Pick each line that has "potential" out of the records.
* * * * * * *
Computed values

DFT-PBEsol gives Mn3FeC4 in Pmm2 an energy of formation of 0.21 eV per atom.
SevenNet-0+D3(BJ) (machine-learned potential) predicts that Zr3S2Se4 in C2/m has an energy of formation of -1.43 eV per atom.
DFT-PBEsol predicts that AgAu$_{3}$Al$_{2}$ in Amm2 has an energy of formation of -0.32 eV per atom.
mBEEF predicts that AsP in C2/m (remark: doubtful: it includes the strain energy of another functional's geometry) has an energy of formation of 0.12 eV per atom.
DFT-r2SCAN predicts that MgV$_{4}$AlC$_{2}$ in P$\bar{6}$m2 has an energy of formation of -0.47 eV per atom.
PET-MAD-S 1.6 (machine-learned potential) predicts that PdNb$_{2}$Se$_{3}$S$_{3}$ in Cm (remark: doubtful: it includes the strain energy of another functional's geometry) has an energy of formation of -0.90 eV per atom.
DFT-r2SCAN predicts that NbWSi$_{2}$C$_{4}$ in P3m1 has an energy of formation of 0.05 eV per atom.
PET-OMat-S (machine-learned potential) predicts that Cd$_{4}$HgS$_{3}$Te$_{2}$ in Cm has an energy of formation of -0.47 eV per atom.
rev-vdW-DF2 predicts that TiMo2Al2 in P4/mbm (remark: doubtful: it includes the strain energy of another functional's geometry) has an energy of formation of -0.20 eV per atom.
PET-OMat-S (machine-learned potential) gives TiTa$_{5}$Ni$_{2}$ in P$\bar{4}$m2 an energy of formation of -0.10 eV per atom.
rVV10 predicts that InGaSe$_{3}$ in C2/m has an energy of formation of -0.45 eV per atom.
DFT-HSE06 gives MgCdZnHgS$_{4}$ in I$\bar{4}$ an energy of formation of -0.86 eV per atom.
WC gives Co4FeNi3 in P-6m2 (remark: doubtful: it includes the strain energy of another functional's geometry) an energy of formation of -0.01 eV per atom.
DFT (LDA) predicts that HfZr$_{2}$PtAu$_{2}$Al$_{3}$ in Amm2 (remark: doubtful: it includes the strain energy of another functional's geometry) has an energy of formation of -0.84 eV per atom.
DFT-HSE06 gives Ti5W in Cmmm an energy of formation of 0.07 eV per atom.
DFT (LDA) predicts that Mn$_{4}$Co$_{8}$ZnIn$_{3}$ in Pm$\bar{3}$m has an energy of formation of 0.09 eV per atom.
* * * * * * *
(SOLUTION FOR THIS EXERCISE):
SevenNet-0+D3(BJ) (machine-learned potential) predicts that Zr3S2Se4 in C2/m has an energy of formation of -1.43 eV per atom.
PET-MAD-S 1.6 (machine-learned potential) predicts that PdNb$_{2}$Se$_{3}$S$_{3}$ in Cm (remark: doubtful: it includes the strain energy of another functional's geometry) has an energy of formation of -0.90 eV per atom.
PET-OMat-S (machine-learned potential) predicts that Cd$_{4}$HgS$_{3}$Te$_{2}$ in Cm has an energy of formation of -0.47 eV per atom.
PET-OMat-S (machine-learned potential) gives TiTa$_{5}$Ni$_{2}$ in P$\bar{4}$m2 an energy of formation of -0.10 eV per atom.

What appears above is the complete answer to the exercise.